Among the lines below, a stretch begins at the one with "of 0.31 eV." and ends at the one with "Calculations on Cr5". Repeat that stretch exactly, ends included.

[Given records]

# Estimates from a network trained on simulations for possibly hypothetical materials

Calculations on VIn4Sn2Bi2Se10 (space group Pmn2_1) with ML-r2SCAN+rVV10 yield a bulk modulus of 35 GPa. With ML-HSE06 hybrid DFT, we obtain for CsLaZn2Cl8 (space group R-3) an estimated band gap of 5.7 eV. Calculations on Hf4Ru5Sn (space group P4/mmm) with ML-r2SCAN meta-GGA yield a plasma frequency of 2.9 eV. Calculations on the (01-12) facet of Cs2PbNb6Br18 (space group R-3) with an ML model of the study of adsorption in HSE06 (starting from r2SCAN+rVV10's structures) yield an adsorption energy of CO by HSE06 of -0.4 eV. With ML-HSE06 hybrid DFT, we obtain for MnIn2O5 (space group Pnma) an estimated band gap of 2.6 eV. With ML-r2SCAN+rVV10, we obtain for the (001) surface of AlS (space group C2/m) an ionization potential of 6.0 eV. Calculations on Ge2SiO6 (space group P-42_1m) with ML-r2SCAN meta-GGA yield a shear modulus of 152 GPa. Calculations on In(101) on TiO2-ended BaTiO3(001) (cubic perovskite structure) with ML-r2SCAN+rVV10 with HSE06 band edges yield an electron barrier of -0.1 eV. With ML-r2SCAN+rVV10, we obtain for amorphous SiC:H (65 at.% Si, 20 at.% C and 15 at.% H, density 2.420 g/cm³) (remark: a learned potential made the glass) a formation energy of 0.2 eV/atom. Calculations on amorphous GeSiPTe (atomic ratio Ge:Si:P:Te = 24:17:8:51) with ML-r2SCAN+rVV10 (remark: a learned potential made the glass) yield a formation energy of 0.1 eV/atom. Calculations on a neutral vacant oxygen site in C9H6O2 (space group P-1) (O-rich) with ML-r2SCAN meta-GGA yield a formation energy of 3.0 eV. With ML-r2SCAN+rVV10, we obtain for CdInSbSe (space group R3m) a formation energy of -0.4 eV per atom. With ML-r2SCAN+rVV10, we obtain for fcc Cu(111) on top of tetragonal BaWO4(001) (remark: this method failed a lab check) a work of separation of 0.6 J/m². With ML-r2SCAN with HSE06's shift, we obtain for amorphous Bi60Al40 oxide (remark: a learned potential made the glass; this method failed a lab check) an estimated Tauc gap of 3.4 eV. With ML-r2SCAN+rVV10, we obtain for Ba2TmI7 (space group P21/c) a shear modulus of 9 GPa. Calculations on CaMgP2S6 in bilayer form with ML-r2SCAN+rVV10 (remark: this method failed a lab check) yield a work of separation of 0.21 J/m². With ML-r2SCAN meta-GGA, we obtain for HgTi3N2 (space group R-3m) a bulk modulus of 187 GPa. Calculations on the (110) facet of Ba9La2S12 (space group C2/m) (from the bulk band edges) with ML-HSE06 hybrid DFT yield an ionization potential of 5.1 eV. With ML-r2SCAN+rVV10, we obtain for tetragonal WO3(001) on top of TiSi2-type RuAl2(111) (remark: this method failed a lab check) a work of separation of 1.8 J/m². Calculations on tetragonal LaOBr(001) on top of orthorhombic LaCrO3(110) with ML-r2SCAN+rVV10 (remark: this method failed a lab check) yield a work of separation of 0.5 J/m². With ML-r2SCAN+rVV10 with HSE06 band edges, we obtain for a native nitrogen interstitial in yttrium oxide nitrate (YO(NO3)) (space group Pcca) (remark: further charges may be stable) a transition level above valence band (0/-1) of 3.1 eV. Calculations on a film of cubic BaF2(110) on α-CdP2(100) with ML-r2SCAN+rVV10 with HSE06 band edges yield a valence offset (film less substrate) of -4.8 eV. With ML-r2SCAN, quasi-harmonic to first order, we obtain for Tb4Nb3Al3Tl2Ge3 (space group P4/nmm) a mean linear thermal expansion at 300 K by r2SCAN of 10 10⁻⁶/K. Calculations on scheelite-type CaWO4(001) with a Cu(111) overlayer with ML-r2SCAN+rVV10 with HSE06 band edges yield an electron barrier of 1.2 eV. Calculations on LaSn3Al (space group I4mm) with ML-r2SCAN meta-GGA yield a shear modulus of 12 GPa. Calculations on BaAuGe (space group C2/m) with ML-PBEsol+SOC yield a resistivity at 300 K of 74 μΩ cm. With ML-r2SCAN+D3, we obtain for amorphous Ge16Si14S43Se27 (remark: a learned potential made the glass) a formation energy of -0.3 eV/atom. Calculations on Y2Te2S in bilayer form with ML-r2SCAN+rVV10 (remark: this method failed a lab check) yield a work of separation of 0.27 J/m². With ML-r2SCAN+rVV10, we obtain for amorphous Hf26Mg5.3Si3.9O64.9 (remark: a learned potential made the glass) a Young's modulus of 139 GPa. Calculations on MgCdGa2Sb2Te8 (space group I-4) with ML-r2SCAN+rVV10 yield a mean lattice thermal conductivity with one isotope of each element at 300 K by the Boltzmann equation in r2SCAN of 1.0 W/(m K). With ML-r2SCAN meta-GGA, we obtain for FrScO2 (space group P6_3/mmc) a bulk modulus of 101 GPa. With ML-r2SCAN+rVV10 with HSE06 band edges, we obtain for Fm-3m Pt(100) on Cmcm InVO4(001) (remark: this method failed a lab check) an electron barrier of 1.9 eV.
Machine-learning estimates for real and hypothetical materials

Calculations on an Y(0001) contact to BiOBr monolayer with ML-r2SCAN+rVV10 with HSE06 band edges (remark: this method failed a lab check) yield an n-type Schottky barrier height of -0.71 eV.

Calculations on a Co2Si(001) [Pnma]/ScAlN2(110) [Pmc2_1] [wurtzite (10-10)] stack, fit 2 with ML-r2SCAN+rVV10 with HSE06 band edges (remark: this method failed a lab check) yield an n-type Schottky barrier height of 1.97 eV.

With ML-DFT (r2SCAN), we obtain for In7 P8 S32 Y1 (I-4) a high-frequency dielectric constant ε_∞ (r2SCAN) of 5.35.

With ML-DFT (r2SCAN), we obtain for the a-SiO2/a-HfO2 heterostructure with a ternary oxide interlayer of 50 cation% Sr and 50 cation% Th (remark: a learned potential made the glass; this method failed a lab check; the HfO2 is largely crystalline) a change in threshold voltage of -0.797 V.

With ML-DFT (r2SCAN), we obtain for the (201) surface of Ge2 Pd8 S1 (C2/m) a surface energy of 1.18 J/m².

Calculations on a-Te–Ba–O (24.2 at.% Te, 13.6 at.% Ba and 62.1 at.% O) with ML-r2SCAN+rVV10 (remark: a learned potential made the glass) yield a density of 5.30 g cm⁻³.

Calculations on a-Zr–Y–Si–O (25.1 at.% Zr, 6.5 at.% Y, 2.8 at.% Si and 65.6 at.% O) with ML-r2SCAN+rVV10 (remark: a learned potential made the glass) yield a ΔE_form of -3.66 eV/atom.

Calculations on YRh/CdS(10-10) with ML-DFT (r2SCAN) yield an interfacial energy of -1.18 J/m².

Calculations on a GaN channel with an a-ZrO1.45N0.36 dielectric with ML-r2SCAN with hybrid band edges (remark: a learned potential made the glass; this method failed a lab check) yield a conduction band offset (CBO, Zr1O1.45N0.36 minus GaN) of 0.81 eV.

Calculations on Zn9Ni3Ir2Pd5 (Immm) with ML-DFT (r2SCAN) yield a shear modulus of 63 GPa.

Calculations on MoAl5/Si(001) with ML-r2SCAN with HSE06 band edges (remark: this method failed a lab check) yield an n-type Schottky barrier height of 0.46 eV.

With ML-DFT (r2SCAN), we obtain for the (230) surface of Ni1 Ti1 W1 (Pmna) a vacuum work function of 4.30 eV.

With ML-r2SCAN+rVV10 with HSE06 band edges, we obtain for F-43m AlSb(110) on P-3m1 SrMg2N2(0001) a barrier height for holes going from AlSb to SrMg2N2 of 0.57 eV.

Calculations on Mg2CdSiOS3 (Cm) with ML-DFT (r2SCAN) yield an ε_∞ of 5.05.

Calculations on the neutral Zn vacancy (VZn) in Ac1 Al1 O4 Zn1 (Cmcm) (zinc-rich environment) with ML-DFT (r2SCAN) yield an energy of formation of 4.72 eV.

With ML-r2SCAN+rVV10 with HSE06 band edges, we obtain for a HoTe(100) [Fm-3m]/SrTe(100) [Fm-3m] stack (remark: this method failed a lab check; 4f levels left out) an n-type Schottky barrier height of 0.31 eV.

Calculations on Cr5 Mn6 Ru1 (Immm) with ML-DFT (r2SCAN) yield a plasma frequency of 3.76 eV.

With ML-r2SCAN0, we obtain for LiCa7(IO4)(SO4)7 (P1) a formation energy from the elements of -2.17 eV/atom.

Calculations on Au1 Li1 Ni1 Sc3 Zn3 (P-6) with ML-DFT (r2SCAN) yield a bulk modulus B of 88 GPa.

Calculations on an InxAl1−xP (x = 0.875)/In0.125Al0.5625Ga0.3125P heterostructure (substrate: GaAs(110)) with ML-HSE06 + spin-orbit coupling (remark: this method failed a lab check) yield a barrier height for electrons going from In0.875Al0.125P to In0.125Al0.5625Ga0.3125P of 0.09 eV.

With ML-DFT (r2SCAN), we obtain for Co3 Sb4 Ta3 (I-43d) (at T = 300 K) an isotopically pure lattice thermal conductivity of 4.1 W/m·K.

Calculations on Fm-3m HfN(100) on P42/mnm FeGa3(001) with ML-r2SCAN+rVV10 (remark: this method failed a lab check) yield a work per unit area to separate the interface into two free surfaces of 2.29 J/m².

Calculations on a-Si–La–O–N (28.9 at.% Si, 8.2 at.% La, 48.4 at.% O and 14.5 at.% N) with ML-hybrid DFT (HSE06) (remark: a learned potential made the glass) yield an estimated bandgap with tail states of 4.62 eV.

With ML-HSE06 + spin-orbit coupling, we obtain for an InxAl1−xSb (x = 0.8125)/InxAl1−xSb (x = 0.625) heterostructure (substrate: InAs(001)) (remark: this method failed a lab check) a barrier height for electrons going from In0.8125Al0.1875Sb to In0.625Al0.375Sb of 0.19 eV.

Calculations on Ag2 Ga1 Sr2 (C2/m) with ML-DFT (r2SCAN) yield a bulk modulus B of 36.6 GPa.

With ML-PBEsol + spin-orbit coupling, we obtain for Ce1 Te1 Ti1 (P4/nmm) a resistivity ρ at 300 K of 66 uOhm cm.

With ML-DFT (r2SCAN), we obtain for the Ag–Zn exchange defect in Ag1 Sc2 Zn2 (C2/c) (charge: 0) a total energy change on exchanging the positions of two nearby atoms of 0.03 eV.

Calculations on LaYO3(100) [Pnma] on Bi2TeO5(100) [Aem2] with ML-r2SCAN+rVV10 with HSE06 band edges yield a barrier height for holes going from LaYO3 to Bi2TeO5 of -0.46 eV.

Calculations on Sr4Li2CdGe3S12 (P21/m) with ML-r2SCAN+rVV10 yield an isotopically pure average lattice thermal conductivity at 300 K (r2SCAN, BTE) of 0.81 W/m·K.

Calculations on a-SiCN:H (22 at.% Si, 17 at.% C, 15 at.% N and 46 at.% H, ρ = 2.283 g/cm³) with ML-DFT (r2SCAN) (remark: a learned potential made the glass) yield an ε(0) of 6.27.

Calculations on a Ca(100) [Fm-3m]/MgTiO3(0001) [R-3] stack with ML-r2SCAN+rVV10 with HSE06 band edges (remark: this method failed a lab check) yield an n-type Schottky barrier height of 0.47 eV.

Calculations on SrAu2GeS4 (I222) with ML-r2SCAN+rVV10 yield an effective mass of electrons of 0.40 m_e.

[/Given records]

• Solution to this exercise
With ML-r2SCAN+rVV10 with HSE06 band edges, we obtain for a HoTe(100) [Fm-3m]/SrTe(100) [Fm-3m] stack (remark: this method failed a lab check; 4f levels left out) an n-type Schottky barrier height of 0.31 eV.

Calculations on Cr5 Mn6 Ru1 (Immm) with ML-DFT (r2SCAN) yield a plasma frequency of 3.76 eV.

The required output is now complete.